● Exercise details
Below are the entries; return every line among them that holds the word "plane".

● Data provided
With r²SCAN, we obtain for PtCu6 (#166) (-3% biaxial strain in the (0001) plane, other dimensions held) a N(E) within ~0.2 eV of E_F of 0.299 states/eV per atom, a strain energy per atom of 33.65 meV atom⁻¹ and a mean in-plane stress σ_∥ (positive = tensile) of -15.64 GPa.
With HSEsol, we obtain for LiNiP2O7 (C2) (-0.8% biaxial strain in the (100) plane) a maximum local spin moment of 0.915 μ_B.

r²SCAN run on NaAlO2 in P4_12_12 finished: square root of the per-axis mean-square displacement (MSD) of Na at 298 K = 0.127 Å, square root of the per-axis mean-square displacement (MSD) of Al at 298 K = 0.073 Å, square root of the per-axis mean-square displacement (MSD) of O at 298 K = 0.097 Å
r2SCAN+rVV10 run on BaMnSe2 in P2_1/c (remark: without LO-TO splitting) finished: ω_max(Γ) = 258 cm^-1
r2SCAN + SOC run on NbAs in I4_1md (remark: The undoped crystal's own electrons and holes change the coefficient by 10 μV/K or more up to 10²⁰ per cm³ at 300 K, up to 10²⁰ at 600 K and up to 10²¹ at 900 K, and the second set's often at heavier doping and lower temperature too. Those values, of which some even have their sign reversed, hang on the overlap, and on giving electrons and holes the same relaxation time. r2SCAN can close a real gap. HSE06 gives these bands no gap) finished: conductivity-to-relaxation-time ratio (undoped, a direction, 300 K) = 25 ×10¹⁸ per Ω m s, conductivity-to-relaxation-time ratio (undoped, a direction, 600 K) = 46 ×10¹⁸ per Ω m s, conductivity-to-relaxation-time ratio (undoped, a direction, 900 K) = 68 ×10¹⁸ per Ω m s, undoped conductivity σ along lattice vector c divided by scattering time τ at 300 K = 6.4 ×10¹⁸ per Ω m s, undoped conductivity σ along lattice vector c divided by scattering time τ at 600 K = 14 ×10¹⁸ per Ω m s, undoped conductivity σ along lattice vector c divided by scattering time τ at 900 K = 22 ×10¹⁸ per Ω m s
r²SCAN run on Cu2CdSiSe3S in Cm finished: total (electronic + ionic) dielectric constant = 10.7
r2SCAN + SOC run on AgAlTeS in Cc, hole carriers finished: thermopower S with 1e+18 carriers/cm³ at 900 K = 752 μV K⁻¹, thermopower S with 1e+19 carriers/cm³ at 900 K = 554 μV K⁻¹, thermopower S with 1e+20 carriers/cm³ at 900 K = 358 μV K⁻¹, thermopower S with 1e+21 carriers/cm³ at 900 K = 172 μV K⁻¹
r2SCAN + SOC run on alpha-Mg3N2, n-type carriers finished: thermopower S with 1e+18 carriers/cm³ at 300 K = -297 μV K⁻¹, thermopower S with 1e+19 carriers/cm³ at 300 K = -124 μV K⁻¹, thermopower S with 1e+20 carriers/cm³ at 300 K = -33 μV K⁻¹
r²SCAN run on FeSb2 in Pnnm finished: average phonon frequency of the Fe atoms = 217 cm^-1, average phonon frequency of the Sb atoms = 126 cm^-1
r2SCAN + SOC run on YCuHfS4 in Imma, n-type carriers (remark: The undoped crystal's own electrons and holes change the coefficient by 10 μV/K or more up to 10¹⁹ per cm³ at 600 K and up to 10¹⁹ at 900 K, and the second set's often at heavier doping and lower temperature too. Those values hang on the gap, and on giving electrons and holes the same relaxation time. r2SCAN usually makes a gap too narrow. HSE06 gives these bands a gap of 0.99 eV) finished: thermopower S with 1e+18 carriers/cm³ at 300 K = -310 μV K⁻¹, thermopower S with 1e+19 carriers/cm³ at 300 K = -139 μV K⁻¹, thermopower S with 1e+20 carriers/cm³ at 300 K = -46 μV K⁻¹
r2SCAN+rVV10 run on HfS3 in P2_1/m, at 600 K finished: wavenumber below which vibrational modes carry 50% of the heat current = 54 cm^-1, wavenumber below which vibrational modes carry 90% of the heat current = 135 cm^-1
r2SCAN+U run on ZnMnFe4O8 in F-43m finished: phonon cutoff frequency = 648 cm^-1, arithmetic mean of the phonon frequencies = 348 cm^-1, ΘD from the first moment of the phonon DOS = 668 K, maximum phonon gap = 13 cm^-1, ZPVE = 64.8 meV per atom, specific isochoric heat capacity cv at T = 298 K = 0.576 J/(g K)
r²SCAN run on Na2TiOS2 in P2_1/c, at 300 K finished: lattice thermal conductivity along the a axis within a single 100 nm grain = 1.3 W/(m K), κL ∥ b (within one 100 nm grain) = 1.2 W/(m K), c-axis lattice thermal conductivity of a single 100 nm grain = 2.9 W/(m K)
HSE06 + SOC run on Ba3HfTi2O9 in P-3m1, electrons finished: peak thermoelectric power factor per relaxation time at 300 K for a thermopower magnitude of 100 μV/K or more = 24 ×10¹⁰ W/(m K² s)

● Response below
With r²SCAN, we obtain for PtCu6 (#166) (-3% biaxial strain in the (0001) plane, other dimensions held) a N(E) within ~0.2 eV of E_F of 0.299 states/eV per atom, a strain energy per atom of 33.65 meV atom⁻¹ and a mean in-plane stress σ_∥ (positive = tensile) of -15.64 GPa.
With HSEsol, we obtain for LiNiP2O7 (C2) (-0.8% biaxial strain in the (100) plane) a maximum local spin moment of 0.915 μ_B.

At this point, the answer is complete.